What needs to be done: Please return only the lines from the one holding "ML-r²SCAN predicts that the (10-14)" through the one holding "ML-r²SCAN gives the (311)", exactly as they appear in the records below, both ends included.

======

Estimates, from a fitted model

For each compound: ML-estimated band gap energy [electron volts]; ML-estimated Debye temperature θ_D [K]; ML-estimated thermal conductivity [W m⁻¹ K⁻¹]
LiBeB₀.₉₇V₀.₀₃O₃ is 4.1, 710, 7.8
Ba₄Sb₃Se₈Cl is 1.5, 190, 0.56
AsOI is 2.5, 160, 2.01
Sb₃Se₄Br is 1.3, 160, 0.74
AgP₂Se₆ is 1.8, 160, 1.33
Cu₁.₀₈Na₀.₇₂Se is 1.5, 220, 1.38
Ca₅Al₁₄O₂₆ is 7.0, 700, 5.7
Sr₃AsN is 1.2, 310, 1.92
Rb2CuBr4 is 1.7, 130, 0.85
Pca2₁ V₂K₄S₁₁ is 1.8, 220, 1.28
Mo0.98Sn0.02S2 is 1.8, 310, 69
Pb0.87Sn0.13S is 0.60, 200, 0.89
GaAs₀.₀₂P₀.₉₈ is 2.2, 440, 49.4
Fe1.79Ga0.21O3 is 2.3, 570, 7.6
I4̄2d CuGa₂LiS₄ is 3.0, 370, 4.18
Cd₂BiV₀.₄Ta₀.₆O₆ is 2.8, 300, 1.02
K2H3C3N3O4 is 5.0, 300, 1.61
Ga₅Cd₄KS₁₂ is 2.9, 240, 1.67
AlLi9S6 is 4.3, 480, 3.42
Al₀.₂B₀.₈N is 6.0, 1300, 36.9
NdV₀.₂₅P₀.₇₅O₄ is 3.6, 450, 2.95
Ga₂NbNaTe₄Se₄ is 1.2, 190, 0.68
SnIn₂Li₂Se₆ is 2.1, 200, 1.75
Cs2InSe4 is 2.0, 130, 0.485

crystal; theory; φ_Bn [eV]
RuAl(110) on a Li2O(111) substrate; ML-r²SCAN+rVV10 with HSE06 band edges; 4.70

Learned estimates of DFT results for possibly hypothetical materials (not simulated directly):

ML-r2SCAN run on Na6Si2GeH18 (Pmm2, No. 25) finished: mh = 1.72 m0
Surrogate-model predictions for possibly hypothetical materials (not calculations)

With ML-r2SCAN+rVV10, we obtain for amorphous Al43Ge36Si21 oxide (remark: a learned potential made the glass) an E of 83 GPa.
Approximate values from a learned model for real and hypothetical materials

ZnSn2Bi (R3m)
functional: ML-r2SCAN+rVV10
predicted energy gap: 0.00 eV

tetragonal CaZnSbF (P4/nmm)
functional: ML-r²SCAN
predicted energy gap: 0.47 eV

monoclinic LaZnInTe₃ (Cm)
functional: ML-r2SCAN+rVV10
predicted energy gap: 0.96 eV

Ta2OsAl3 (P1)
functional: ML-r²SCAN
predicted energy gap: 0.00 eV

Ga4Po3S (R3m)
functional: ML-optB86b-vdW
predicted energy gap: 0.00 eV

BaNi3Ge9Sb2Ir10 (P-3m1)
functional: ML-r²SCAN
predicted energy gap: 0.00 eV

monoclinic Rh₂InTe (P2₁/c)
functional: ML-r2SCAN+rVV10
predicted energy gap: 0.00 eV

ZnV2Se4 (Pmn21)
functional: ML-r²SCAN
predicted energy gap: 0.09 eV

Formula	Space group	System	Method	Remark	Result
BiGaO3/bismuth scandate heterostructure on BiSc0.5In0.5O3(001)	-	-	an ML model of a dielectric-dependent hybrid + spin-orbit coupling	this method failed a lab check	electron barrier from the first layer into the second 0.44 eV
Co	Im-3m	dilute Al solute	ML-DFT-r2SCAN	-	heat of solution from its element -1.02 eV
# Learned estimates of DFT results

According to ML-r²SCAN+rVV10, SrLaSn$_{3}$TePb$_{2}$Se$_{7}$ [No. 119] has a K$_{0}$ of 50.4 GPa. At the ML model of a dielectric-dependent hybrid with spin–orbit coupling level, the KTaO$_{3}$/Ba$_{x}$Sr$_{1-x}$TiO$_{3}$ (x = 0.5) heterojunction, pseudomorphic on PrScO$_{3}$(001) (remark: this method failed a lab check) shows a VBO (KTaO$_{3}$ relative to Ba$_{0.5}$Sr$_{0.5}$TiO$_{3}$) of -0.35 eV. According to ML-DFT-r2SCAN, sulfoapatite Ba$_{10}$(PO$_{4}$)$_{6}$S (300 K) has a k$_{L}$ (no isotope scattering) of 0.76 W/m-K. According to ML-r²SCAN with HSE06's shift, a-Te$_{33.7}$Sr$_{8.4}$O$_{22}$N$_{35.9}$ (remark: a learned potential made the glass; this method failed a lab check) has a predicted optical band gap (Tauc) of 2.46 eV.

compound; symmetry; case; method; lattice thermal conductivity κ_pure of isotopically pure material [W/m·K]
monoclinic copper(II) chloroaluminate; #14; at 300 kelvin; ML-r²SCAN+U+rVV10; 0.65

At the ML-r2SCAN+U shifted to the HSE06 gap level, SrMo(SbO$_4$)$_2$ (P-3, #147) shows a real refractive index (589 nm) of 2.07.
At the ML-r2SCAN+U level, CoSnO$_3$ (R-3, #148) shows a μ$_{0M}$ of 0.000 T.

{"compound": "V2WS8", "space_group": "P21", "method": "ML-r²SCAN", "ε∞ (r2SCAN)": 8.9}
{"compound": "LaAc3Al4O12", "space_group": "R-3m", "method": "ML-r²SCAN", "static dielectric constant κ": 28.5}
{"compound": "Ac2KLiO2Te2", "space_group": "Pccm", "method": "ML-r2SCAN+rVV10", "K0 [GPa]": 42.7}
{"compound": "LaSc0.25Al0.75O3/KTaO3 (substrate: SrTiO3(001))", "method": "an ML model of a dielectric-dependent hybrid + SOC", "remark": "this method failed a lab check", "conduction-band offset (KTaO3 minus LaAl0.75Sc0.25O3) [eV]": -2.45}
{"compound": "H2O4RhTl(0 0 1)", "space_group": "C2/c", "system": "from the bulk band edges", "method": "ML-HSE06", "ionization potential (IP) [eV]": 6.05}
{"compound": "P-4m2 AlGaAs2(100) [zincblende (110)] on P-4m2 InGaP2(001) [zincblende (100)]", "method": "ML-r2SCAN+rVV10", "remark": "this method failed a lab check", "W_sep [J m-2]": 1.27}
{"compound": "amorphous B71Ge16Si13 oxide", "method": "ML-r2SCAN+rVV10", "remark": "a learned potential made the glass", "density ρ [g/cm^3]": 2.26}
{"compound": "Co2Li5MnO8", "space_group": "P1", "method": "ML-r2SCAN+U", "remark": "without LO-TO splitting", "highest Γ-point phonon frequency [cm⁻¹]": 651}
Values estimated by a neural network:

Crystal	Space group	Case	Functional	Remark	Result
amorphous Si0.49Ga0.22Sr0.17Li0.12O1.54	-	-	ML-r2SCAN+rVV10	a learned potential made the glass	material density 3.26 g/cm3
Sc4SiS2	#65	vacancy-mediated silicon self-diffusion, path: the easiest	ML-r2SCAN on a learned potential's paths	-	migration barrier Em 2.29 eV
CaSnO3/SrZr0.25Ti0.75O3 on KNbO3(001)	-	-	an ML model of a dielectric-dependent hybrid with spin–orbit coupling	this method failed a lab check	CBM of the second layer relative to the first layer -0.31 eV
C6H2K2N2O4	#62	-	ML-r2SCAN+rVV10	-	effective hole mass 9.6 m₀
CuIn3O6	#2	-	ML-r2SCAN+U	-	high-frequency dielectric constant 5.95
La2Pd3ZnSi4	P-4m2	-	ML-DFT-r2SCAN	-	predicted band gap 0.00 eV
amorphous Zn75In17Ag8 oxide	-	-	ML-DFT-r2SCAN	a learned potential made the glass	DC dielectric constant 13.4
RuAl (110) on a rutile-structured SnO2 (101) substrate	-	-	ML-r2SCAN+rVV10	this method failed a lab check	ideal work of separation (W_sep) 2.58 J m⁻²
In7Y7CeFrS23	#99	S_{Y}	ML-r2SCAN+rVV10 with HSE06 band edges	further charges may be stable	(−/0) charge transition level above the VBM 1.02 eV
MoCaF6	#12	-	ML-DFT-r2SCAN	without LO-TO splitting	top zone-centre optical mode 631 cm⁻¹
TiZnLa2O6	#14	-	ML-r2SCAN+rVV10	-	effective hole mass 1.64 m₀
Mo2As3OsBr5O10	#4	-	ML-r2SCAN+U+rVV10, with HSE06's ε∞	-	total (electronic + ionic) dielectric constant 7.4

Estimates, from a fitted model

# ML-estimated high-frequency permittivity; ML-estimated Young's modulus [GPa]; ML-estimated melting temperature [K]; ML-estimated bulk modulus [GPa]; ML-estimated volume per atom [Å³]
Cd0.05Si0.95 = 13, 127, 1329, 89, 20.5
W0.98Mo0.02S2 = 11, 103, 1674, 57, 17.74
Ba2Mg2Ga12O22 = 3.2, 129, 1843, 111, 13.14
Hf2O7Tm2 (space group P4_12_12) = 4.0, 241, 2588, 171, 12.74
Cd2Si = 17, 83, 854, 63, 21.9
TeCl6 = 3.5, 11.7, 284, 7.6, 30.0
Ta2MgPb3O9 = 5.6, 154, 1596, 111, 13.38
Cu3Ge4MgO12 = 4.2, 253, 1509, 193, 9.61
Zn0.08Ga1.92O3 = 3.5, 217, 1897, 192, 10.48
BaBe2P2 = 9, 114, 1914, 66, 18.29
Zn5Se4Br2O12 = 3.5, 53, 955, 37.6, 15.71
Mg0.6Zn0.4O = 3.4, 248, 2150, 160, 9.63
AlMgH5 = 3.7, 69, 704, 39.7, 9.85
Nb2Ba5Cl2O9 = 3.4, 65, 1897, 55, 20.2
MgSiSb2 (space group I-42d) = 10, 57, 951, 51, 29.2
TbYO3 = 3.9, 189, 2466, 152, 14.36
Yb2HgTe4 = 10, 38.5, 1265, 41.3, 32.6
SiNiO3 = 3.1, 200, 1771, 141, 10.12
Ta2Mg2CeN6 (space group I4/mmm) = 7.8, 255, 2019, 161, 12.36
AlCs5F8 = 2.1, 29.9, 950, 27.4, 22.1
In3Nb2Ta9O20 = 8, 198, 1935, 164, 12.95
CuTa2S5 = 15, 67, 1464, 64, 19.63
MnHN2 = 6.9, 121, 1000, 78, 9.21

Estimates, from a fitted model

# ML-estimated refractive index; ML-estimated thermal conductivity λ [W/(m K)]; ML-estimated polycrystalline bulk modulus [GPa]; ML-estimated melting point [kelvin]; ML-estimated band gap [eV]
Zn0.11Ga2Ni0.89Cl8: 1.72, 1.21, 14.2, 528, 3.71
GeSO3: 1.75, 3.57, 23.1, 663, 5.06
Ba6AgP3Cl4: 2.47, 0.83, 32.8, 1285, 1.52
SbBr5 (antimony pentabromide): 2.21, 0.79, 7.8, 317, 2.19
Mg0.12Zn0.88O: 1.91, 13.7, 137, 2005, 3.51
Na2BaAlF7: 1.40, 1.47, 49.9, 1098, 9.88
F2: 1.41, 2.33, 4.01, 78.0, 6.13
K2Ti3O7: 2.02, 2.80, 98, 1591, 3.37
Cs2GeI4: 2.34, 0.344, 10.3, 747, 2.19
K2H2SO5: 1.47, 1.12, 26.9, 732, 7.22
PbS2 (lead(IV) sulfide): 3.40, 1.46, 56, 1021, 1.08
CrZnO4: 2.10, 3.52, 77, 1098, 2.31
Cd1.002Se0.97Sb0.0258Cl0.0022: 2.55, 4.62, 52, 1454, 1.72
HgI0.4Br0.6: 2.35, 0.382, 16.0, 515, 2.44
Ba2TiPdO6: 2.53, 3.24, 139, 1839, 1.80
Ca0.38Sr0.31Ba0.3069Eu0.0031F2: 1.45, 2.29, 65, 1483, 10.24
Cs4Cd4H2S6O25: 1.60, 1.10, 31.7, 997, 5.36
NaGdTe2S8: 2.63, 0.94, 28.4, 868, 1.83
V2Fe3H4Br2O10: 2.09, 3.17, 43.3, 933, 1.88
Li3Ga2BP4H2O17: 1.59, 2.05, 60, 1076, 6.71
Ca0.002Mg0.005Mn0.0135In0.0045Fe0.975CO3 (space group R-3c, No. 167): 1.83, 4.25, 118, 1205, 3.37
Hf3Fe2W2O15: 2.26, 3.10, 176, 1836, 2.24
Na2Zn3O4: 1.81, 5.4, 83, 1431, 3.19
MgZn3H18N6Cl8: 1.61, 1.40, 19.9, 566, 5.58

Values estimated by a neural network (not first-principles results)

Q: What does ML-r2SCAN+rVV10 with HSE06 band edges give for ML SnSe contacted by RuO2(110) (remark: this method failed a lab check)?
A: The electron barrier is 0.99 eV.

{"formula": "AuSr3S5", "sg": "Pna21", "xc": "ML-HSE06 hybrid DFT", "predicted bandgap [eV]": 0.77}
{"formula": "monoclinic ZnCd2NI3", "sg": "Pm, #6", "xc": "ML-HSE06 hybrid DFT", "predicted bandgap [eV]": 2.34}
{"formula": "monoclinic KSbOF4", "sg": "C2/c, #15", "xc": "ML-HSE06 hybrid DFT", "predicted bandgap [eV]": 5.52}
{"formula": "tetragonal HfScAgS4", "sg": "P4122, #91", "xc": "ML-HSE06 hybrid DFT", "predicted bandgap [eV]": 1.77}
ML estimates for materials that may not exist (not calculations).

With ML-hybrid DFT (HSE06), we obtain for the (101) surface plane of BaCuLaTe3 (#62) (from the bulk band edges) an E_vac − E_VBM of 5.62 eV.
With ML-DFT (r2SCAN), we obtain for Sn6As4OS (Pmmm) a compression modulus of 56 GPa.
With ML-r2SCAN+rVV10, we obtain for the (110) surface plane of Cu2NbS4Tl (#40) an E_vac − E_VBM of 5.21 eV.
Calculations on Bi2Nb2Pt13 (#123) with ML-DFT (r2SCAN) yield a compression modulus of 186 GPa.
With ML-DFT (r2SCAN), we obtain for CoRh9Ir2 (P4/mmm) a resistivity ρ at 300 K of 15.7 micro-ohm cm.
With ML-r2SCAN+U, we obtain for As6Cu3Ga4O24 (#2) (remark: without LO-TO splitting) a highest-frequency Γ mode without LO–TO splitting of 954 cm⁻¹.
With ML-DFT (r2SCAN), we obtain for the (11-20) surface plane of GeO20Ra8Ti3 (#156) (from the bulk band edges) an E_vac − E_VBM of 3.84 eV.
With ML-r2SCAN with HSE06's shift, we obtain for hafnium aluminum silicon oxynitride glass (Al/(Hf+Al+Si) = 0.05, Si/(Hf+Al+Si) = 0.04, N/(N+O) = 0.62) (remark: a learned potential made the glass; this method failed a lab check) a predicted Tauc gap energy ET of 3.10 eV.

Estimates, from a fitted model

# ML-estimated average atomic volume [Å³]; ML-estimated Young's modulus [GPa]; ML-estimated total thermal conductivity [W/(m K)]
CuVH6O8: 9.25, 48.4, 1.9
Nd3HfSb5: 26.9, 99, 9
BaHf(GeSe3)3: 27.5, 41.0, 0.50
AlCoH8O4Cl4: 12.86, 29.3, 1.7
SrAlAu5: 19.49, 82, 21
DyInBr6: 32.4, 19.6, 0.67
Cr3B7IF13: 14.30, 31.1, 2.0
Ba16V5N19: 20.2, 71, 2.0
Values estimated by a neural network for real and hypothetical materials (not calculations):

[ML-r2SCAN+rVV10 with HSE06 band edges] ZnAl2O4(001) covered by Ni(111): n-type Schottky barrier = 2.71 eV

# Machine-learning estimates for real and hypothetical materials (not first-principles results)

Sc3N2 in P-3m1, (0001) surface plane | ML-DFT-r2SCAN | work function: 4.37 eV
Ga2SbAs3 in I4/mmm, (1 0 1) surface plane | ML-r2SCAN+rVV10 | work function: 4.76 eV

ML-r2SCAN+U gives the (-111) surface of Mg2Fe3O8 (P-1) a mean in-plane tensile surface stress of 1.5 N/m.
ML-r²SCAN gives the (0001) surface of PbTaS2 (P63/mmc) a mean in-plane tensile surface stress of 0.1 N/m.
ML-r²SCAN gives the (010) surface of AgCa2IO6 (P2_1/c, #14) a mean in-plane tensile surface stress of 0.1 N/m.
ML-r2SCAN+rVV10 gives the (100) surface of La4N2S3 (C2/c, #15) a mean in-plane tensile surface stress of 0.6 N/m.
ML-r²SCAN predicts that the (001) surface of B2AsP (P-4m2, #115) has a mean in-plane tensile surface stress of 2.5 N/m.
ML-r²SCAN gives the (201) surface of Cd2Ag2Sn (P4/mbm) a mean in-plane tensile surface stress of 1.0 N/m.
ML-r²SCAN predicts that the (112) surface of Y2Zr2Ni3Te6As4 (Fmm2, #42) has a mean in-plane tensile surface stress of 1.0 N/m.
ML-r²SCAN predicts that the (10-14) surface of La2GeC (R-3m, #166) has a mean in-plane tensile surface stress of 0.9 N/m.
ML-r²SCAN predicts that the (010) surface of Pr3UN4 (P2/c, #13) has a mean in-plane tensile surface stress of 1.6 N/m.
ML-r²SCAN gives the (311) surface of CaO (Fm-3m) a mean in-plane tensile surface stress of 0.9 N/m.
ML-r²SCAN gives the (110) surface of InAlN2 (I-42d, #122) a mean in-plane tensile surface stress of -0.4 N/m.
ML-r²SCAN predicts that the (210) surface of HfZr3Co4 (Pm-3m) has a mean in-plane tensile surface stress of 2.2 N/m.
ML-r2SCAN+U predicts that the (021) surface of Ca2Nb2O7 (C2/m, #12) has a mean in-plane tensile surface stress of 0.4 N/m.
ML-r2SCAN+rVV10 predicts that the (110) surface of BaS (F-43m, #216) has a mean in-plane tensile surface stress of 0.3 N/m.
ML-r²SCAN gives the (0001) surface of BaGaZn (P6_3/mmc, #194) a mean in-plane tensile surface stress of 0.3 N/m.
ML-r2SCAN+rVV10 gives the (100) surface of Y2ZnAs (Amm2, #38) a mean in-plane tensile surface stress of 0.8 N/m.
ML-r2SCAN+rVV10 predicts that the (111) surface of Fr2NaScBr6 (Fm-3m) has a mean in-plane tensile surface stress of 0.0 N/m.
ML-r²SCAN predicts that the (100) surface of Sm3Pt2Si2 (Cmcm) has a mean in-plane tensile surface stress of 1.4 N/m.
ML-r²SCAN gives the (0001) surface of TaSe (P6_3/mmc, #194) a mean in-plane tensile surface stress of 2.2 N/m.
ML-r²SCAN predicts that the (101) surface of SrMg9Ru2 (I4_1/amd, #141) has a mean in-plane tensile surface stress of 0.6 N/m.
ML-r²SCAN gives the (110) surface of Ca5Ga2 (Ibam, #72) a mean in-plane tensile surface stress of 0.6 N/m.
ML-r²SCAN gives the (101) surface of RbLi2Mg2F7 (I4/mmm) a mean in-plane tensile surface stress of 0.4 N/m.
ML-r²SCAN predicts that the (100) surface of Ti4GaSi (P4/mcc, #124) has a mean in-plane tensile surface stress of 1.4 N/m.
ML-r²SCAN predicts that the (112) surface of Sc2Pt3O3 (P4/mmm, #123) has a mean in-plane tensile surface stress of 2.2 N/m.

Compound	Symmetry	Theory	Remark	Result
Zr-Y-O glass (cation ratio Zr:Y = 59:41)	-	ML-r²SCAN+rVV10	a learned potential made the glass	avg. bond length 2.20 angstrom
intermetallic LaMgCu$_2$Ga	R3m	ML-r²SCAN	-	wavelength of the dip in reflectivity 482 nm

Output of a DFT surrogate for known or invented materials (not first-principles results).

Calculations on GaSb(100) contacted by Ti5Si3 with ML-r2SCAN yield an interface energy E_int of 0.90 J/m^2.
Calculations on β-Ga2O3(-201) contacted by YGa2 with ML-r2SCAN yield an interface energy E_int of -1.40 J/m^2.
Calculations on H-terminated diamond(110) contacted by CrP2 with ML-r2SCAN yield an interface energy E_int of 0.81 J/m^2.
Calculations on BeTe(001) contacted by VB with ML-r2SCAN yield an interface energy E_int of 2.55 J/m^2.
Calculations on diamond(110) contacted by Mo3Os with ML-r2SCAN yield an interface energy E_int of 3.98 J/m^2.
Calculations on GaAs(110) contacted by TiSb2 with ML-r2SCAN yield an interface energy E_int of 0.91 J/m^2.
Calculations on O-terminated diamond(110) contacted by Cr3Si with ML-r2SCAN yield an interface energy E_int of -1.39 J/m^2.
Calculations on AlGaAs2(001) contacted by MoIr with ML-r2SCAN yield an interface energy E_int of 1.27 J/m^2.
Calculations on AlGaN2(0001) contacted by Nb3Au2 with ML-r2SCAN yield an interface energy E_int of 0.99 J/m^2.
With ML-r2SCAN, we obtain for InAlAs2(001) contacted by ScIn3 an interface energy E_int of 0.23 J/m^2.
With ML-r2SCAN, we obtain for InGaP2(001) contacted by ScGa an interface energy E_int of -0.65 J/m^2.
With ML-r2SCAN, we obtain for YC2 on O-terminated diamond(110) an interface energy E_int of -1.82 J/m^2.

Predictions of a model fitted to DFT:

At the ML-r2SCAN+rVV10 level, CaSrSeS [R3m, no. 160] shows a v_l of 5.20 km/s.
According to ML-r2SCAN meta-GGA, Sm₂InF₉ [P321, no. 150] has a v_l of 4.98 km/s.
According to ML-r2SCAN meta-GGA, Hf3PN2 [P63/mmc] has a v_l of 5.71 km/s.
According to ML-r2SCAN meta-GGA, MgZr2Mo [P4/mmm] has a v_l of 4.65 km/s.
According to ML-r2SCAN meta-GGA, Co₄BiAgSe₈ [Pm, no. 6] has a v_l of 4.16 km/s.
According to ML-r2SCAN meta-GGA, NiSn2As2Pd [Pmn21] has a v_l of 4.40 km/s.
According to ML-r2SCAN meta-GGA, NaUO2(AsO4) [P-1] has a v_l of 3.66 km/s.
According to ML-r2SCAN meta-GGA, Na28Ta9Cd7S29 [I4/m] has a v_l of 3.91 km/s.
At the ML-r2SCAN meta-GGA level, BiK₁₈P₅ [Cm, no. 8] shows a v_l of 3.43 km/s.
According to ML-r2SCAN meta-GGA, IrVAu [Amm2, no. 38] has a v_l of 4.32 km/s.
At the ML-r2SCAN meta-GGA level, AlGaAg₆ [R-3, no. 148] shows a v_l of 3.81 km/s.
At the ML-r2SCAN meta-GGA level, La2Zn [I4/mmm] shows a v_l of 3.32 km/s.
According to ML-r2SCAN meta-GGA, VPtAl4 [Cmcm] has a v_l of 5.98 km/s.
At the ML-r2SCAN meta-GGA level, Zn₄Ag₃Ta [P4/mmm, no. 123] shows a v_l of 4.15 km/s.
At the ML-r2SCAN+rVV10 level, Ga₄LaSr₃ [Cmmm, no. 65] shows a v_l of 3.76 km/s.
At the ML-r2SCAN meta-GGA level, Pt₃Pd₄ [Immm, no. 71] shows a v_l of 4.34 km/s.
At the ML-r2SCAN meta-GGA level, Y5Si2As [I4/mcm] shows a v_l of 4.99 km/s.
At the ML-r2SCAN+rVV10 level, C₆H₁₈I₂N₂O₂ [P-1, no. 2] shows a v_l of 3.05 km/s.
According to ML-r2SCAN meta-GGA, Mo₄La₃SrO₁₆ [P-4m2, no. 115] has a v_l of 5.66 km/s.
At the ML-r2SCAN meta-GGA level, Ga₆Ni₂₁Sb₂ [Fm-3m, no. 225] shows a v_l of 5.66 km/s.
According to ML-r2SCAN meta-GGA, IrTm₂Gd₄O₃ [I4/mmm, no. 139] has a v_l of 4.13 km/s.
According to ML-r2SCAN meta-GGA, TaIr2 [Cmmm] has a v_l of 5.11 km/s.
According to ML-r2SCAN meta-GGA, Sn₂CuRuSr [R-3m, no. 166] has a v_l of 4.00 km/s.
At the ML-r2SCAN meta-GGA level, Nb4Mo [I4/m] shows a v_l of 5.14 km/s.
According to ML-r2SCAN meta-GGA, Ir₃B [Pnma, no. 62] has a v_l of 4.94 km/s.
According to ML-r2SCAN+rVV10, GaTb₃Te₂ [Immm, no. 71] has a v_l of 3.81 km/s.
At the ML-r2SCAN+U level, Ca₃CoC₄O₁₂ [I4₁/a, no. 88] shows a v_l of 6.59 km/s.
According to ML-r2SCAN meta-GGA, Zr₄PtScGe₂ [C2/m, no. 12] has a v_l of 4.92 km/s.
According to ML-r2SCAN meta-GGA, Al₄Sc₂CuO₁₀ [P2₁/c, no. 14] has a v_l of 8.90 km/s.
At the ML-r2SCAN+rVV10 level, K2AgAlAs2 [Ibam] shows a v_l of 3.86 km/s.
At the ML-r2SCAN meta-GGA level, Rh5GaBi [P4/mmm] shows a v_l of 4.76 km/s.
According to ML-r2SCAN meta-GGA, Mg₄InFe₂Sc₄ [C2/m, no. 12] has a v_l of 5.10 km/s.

======

Response for this exercise:
ML-r²SCAN predicts that the (10-14) surface of La2GeC (R-3m, #166) has a mean in-plane tensile surface stress of 0.9 N/m.
ML-r²SCAN predicts that the (010) surface of Pr3UN4 (P2/c, #13) has a mean in-plane tensile surface stress of 1.6 N/m.
ML-r²SCAN gives the (311) surface of CaO (Fm-3m) a mean in-plane tensile surface stress of 0.9 N/m.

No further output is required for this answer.